• TASK ITEM
If a line below contains the string "with", copy it out.
____________
Relaxed surfaces of GdO (Fm-3m)

Miller indices refer to the conventional cell with roughly a = 4.9 Å. A slab's termination, or an adsorbate's site, needn't be the most stable one. Unless it was free, the lattice is the bulk crystal's, which may come from another functional.

A (100) slab (10 Gd and 10 O atoms), relaxed in r2SCAN:
20
Lattice="3.4349 0 0 0 6.9146 0 0 0 25.1268" pbc="T T F"
Gd 0 0.009 7.738
O 1.717 1.743 7.669
Gd 0 3.466 7.738
O 1.717 5.2 7.669
Gd 1.717 1.7 10.108
O 0 3.431 10.127
Gd 1.717 5.157 10.108
O 0 6.888 10.127
O 1.717 1.684 12.563
Gd 0 3.413 12.563
O 1.717 5.141 12.563
Gd 0 6.87 12.563
Gd 1.717 1.669 15.019
O 0 3.395 15
Gd 1.717 5.126 15.019
O 0 6.852 15
Gd 0 3.359 17.388
Gd 0 6.817 17.388
O 1.717 1.626 17.458
O 1.717 5.083 17.458

A (311) slab (16 Gd and 16 O atoms), relaxed in r2SCAN:
32
Lattice="3.4349 0 0 0 11.5002 0 0 0 27.1007" pbc="T T F"
O 0 9.764 8.038
Gd 1.717 11.041 8.315
Gd 0 5.404 8.418
O 1.717 6.942 9.151
O 0 0.989 9.314
Gd 1.717 2.645 9.762
Gd 0 8.415 9.861
O 1.717 10.085 10.471
O 0 4.133 10.649
Gd 1.717 5.765 11.258
Gd 0 0.006 11.441
O 1.717 1.665 11.989
O 0 7.254 12.146
Gd 1.717 8.909 12.758
Gd 0 3.137 12.851
O 1.717 4.764 13.442
O 0 10.385 13.664
Gd 1.717 0.512 14.254
Gd 0 6.24 14.347
O 1.717 7.895 14.959
O 0 1.984 15.116
Gd 1.717 3.643 15.664
Gd 0 9.384 15.847
O 1.717 11.017 16.455
O 0 5.064 16.634
Gd 1.717 6.734 17.244
Gd 0 1.004 17.343
O 1.717 2.66 17.791
O 0 8.207 17.954
Gd 1.717 9.745 18.687
Gd 0 4.108 18.791
O 1.717 5.384 19.067

A (111) slab (6 Gd and 6 O atoms, net moment 1.9 μB), relaxed in r2SCAN with the first 4 atoms held:
12
Lattice="3.4349 0 0 -1.7175 2.9747 0 0 0 30.9558" pbc="T T F"
O 0 0 13.354
Gd 0 1.983 14.77
O 1.717 0.992 16.186
Gd 0 0 17.602
O 1.717 0.992 8.12
Gd 0 0 8.954
O 0 1.983 10.524
Gd 1.717 0.992 11.998
O 0 1.983 19.021
Gd 1.717 0.992 20.429
O 0 0 21.814
Gd 0 1.983 23.29

A (331) slab (20 Gd and 20 O atoms), relaxed in r2SCAN:
40
Lattice="3.4349 0 0 0 15.0547 0 0 0 26.5717" pbc="T T F"
O 0 1.996 8.077
Gd 0 14.851 8.092
Gd 1.717 7.305 8.249
O 1.717 5.106 9.025
Gd 1.717 2.812 9.135
O 0 12.755 9.12
Gd 0 10.362 9.286
O 1.717 0.349 9.899
O 0 7.948 9.869
Gd 0 5.613 10.494
Gd 1.717 13.099 10.563
O 0 3.176 10.935
O 1.717 10.764 11.035
Gd 1.717 8.369 11.536
Gd 0 0.804 11.639
O 1.717 5.95 12.183
O 0 13.46 12.211
Gd 1.717 3.559 12.709
Gd 0 11.093 12.746
O 1.717 1.238 13.287
O 0 8.762 13.285
Gd 0 6.434 13.828
Gd 1.717 13.971 13.865
O 0 4.067 14.364
O 1.717 11.583 14.39
Gd 0 1.671 14.935
Gd 1.717 9.163 15.032
O 1.717 6.769 15.539
O 0 14.353 15.637
Gd 1.717 4.431 16.01
Gd 0 11.914 16.081
O 1.717 2.126 16.673
O 0 9.574 16.702
Gd 0 7.165 17.29
Gd 1.717 14.717 17.438
O 0 4.775 17.455
O 1.717 12.424 17.55
Gd 1.717 10.224 18.321
O 0 0.478 18.495
Gd 0 2.678 18.481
____________
• EXERCISE OUTPUT
Miller indices refer to the conventional cell with roughly a = 4.9 Å. A slab's termination, or an adsorbate's site, needn't be the most stable one. Unless it was free, the lattice is the bulk crystal's, which may come from another functional.
A (111) slab (6 Gd and 6 O atoms, net moment 1.9 μB), relaxed in r2SCAN with the first 4 atoms held:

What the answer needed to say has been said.